## WHAT THE TASK ASKS
Give back exactly the line that contains "junction between GaAs" and all the lines after it in the records below, to the very last, with no other output.

(Stored data)
──────

Machine-learning estimates for possibly hypothetical materials

Formula & Symmetry & Method & Remark & Result \\
\hline
Rb2Sr4HgSb2As2 & Cmc2_1 & ML-r2SCAN+rVV10 & - & estimated band-gap energy 0.88 eV \\
BiMoO4F & P2_1/m & ML-r2SCAN+D4 & - & estimated band-gap energy 3.19 eV \\
junction between GaAs and Al0.25Ga0.75As0.8125Sb0.1875 on GaAs(110) & - & ML-HSE06 with spin–orbit coupling & this method failed a lab check & conduction-band edge of Al0.25Ga0.75As0.8125Sb0.1875 above that of GaAs 0.22 eV \\
C2/m AlWO4(20-1) on P63mc CdBr2(0001) [4H polytype] & - & ML-r2SCAN+rVV10 & this method failed a lab check & separation work 0.22 J/m^2 \\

──────

## EXERCISE SOLUTION
junction between GaAs and Al0.25Ga0.75As0.8125Sb0.1875 on GaAs(110) & - & ML-HSE06 with spin–orbit coupling & this method failed a lab check & conduction-band edge of Al0.25Ga0.75As0.8125Sb0.1875 above that of GaAs 0.22 eV \\
C2/m AlWO4(20-1) on P63mc CdBr2(0001) [4H polytype] & - & ML-r2SCAN+rVV10 & this method failed a lab check & separation work 0.22 J/m^2 \\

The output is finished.